- [What this task involves]
Within the records below is a range that opens at the line with "r²SCAN+rVV10 | 5.24 |" and closes at the line with "r²SCAN | 3.07 |". Return that range word for word, both ends included, and only that range.

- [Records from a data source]
/---
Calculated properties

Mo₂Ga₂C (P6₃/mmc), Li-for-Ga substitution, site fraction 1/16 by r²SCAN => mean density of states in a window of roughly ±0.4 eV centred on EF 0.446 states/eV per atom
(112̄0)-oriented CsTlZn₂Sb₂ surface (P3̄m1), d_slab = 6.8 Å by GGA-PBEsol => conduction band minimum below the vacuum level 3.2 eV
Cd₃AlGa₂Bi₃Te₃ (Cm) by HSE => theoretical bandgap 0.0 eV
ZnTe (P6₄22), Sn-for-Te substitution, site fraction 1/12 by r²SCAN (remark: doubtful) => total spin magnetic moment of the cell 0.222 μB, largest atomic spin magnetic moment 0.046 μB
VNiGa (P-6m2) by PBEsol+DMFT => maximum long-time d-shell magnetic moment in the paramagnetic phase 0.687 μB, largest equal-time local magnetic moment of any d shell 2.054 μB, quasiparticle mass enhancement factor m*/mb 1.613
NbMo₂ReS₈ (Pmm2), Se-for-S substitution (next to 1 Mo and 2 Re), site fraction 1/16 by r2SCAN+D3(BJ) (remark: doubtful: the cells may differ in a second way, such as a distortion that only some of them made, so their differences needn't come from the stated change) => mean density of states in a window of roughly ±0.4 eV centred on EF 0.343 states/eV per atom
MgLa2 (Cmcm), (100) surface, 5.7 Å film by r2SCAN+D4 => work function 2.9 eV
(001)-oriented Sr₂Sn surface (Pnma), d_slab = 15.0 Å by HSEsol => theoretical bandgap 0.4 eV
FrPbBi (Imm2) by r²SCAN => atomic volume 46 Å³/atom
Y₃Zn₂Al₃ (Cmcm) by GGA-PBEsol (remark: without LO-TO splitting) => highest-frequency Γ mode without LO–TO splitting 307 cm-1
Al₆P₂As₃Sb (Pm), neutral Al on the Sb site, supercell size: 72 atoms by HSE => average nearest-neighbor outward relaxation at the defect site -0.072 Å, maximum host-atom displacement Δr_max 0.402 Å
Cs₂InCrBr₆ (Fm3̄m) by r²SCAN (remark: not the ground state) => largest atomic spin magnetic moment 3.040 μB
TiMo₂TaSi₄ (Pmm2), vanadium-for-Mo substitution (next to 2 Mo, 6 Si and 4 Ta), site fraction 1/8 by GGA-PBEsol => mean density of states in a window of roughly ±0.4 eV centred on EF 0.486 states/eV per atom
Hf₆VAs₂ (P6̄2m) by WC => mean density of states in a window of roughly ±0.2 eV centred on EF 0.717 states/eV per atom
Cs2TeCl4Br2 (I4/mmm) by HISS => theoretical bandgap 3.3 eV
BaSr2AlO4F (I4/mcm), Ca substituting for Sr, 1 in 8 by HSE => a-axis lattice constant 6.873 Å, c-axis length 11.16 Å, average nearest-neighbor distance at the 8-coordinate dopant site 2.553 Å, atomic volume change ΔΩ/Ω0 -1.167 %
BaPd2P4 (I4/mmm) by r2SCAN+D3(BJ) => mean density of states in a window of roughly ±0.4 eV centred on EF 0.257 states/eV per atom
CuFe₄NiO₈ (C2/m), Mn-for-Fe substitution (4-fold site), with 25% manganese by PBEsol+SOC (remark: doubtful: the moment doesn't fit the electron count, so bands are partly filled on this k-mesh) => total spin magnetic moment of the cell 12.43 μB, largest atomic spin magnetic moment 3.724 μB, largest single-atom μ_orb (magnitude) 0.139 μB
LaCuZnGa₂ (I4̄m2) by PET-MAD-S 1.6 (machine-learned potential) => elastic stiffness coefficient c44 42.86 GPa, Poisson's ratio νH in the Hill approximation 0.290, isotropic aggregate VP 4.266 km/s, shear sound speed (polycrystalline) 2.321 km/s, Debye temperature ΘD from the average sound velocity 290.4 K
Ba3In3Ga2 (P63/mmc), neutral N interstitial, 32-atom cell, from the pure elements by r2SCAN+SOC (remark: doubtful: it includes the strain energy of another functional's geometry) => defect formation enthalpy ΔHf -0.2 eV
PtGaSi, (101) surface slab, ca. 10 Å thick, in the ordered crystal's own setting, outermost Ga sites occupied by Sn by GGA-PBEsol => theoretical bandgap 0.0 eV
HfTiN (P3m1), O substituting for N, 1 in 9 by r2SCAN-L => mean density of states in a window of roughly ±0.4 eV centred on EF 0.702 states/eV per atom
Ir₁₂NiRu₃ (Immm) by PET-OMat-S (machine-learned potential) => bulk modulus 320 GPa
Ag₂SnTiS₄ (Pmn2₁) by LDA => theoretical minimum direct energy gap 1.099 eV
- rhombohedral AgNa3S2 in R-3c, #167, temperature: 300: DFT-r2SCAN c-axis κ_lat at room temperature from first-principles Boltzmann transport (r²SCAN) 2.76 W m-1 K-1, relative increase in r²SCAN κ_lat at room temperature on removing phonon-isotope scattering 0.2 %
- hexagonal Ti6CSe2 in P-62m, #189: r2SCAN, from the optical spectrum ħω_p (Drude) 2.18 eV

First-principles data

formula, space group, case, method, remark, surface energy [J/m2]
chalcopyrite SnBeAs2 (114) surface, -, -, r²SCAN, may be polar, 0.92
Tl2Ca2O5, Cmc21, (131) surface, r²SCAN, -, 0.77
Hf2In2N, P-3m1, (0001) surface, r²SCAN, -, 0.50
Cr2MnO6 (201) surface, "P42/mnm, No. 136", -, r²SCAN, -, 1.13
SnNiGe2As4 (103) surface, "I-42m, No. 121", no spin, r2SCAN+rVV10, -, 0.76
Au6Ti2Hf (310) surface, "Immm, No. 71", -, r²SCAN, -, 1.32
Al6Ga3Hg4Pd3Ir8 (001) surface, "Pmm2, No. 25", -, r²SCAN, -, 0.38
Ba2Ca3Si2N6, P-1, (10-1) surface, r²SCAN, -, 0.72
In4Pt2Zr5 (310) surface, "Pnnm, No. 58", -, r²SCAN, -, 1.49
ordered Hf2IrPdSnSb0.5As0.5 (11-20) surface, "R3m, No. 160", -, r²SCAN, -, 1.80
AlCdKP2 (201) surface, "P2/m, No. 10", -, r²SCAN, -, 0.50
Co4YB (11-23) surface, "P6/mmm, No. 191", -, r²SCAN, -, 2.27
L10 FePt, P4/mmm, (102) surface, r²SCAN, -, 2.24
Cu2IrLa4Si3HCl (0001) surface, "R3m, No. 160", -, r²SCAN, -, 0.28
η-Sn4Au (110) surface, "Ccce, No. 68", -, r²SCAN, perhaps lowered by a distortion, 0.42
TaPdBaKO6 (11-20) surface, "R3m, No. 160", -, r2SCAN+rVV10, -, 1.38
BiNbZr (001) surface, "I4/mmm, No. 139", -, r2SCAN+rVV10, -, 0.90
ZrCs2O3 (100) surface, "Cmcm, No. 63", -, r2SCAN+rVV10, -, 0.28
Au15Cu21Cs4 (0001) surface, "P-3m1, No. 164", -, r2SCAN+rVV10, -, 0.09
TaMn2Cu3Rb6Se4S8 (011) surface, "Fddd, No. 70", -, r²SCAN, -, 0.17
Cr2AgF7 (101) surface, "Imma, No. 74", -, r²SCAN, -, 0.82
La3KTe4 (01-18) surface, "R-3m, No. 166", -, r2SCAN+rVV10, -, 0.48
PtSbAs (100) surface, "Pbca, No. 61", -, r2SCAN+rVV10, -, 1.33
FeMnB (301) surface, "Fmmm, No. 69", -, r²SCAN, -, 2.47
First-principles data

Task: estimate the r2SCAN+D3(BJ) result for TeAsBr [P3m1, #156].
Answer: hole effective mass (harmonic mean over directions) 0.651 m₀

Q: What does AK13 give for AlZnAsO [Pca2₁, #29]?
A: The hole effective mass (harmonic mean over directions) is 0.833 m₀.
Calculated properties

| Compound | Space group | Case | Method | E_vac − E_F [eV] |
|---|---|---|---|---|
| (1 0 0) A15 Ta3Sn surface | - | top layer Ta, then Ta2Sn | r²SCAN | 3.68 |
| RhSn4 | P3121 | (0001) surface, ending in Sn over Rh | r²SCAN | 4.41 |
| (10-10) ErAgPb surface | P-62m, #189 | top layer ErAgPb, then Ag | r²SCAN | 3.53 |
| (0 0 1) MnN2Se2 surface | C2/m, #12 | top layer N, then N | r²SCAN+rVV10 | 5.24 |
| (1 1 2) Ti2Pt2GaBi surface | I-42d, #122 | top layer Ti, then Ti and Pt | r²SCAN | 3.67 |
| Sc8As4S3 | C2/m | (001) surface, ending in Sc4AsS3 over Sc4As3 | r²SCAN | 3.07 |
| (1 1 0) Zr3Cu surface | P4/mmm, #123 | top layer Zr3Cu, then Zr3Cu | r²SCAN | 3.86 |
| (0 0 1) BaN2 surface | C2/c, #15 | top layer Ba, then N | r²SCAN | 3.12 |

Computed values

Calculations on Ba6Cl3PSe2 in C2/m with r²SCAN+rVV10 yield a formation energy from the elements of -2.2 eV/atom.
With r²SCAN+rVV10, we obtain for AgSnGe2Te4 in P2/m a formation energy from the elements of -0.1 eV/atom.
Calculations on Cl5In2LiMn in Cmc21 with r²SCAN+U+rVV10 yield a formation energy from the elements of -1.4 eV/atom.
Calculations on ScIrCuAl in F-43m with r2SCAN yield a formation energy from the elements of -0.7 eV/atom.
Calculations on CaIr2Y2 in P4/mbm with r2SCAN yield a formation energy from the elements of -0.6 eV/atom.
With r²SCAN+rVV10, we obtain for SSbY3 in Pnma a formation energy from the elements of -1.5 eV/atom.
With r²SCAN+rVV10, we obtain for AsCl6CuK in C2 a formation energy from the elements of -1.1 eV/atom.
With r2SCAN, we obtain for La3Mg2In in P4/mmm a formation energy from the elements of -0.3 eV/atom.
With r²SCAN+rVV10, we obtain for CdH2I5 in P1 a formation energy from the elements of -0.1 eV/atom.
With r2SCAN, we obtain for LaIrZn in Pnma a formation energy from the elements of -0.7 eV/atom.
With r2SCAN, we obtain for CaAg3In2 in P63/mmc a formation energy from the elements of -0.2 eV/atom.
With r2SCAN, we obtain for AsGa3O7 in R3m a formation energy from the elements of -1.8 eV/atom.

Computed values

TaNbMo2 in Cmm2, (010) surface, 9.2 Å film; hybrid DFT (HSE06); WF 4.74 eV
\---
- [Result]
| (0 0 1) MnN2Se2 surface | C2/m, #12 | top layer N, then N | r²SCAN+rVV10 | 5.24 |
| (1 1 2) Ti2Pt2GaBi surface | I-42d, #122 | top layer Ti, then Ti and Pt | r²SCAN | 3.67 |
| Sc8As4S3 | C2/m | (001) surface, ending in Sc4AsS3 over Sc4As3 | r²SCAN | 3.07 |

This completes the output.